What needs to be done - Among the entries below, only the lines starting at the one with "Sc2PdPt9 (space group" and ending at the one with "Zr3Pd4Bi4 (space group", both included, are to be printed exactly.

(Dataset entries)
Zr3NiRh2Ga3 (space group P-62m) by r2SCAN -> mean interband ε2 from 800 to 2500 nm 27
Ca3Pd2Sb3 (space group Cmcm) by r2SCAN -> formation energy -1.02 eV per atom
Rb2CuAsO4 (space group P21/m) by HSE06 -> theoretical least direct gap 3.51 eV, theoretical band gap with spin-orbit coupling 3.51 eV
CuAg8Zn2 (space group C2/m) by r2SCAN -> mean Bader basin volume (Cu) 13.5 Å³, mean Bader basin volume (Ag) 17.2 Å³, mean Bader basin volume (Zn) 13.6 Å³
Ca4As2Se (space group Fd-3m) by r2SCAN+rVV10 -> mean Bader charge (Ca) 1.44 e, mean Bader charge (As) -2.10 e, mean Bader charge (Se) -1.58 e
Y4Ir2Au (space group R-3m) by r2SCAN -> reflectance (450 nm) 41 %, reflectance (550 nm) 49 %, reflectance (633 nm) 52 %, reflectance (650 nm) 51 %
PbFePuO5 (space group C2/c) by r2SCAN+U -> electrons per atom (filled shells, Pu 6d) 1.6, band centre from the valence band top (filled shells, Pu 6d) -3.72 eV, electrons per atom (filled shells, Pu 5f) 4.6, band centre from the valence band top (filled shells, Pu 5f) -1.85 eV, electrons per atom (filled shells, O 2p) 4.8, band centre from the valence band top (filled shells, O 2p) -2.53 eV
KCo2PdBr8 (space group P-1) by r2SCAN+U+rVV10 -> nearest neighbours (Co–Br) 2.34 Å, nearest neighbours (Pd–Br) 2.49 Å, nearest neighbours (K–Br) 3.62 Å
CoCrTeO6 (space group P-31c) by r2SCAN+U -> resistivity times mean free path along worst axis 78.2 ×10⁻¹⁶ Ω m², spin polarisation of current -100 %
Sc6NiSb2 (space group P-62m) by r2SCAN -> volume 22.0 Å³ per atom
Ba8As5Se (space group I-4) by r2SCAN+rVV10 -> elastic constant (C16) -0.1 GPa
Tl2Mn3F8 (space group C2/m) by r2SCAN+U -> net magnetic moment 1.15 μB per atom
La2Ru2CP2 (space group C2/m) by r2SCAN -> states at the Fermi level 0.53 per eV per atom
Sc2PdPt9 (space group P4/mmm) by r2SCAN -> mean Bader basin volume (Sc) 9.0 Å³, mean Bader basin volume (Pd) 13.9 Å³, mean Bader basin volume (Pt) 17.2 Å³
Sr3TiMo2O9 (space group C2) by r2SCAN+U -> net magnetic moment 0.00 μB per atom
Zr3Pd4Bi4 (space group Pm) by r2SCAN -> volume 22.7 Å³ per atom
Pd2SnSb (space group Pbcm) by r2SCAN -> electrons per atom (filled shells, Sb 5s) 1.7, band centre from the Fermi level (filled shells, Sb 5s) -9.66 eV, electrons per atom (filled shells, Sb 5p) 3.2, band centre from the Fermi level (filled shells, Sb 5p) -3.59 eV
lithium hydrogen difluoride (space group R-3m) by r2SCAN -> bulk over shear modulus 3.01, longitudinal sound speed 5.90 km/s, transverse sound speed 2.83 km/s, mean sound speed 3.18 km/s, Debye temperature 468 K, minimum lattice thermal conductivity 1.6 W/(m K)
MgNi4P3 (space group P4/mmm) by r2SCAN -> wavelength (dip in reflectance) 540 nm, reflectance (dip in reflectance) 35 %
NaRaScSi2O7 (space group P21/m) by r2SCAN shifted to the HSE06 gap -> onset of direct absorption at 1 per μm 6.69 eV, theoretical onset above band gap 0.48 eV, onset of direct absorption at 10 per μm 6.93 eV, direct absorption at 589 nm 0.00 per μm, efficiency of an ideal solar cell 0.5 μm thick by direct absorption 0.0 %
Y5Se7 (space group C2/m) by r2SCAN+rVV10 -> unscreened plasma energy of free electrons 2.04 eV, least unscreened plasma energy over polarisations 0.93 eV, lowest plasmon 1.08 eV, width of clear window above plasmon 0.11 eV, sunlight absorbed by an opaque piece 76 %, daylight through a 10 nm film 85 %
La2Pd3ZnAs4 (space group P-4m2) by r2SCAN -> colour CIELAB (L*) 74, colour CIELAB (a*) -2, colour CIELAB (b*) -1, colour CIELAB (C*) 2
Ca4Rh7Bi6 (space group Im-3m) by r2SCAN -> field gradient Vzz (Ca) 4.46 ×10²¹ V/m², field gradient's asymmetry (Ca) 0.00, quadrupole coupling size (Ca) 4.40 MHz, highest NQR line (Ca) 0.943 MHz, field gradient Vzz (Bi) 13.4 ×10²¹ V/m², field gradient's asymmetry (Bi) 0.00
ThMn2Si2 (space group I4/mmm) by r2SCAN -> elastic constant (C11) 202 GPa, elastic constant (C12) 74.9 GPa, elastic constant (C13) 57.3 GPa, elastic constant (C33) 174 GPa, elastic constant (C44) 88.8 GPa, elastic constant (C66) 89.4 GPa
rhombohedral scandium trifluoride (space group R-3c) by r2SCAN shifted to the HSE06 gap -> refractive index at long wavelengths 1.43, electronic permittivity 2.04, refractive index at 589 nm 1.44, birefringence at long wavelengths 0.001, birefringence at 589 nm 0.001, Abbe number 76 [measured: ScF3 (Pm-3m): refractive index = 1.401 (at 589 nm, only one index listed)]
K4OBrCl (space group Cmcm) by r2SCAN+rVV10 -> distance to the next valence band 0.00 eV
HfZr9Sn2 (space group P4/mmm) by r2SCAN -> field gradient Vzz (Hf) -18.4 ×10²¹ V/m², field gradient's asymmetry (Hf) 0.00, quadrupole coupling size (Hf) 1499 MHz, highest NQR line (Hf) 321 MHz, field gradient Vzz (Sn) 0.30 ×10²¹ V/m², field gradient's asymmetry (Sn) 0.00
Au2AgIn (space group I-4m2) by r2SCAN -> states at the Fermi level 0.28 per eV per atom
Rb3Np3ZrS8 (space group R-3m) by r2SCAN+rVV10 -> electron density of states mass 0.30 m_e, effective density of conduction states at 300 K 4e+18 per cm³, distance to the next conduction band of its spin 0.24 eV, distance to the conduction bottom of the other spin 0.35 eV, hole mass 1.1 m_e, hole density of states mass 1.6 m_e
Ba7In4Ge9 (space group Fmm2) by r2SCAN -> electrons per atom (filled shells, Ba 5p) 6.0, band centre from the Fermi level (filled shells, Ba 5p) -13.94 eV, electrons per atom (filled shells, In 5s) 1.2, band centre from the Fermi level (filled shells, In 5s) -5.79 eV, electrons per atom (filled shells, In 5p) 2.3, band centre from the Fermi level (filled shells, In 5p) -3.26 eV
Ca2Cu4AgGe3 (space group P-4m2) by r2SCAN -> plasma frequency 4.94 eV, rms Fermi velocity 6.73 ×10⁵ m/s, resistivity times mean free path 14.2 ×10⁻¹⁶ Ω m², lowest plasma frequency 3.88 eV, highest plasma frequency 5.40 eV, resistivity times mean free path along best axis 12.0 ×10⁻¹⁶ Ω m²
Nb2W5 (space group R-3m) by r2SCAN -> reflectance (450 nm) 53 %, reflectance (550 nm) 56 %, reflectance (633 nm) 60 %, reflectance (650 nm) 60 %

Reply -
Sc2PdPt9 (space group P4/mmm) by r2SCAN -> mean Bader basin volume (Sc) 9.0 Å³, mean Bader basin volume (Pd) 13.9 Å³, mean Bader basin volume (Pt) 17.2 Å³
Sr3TiMo2O9 (space group C2) by r2SCAN+U -> net magnetic moment 0.00 μB per atom
Zr3Pd4Bi4 (space group Pm) by r2SCAN -> volume 22.7 Å³ per atom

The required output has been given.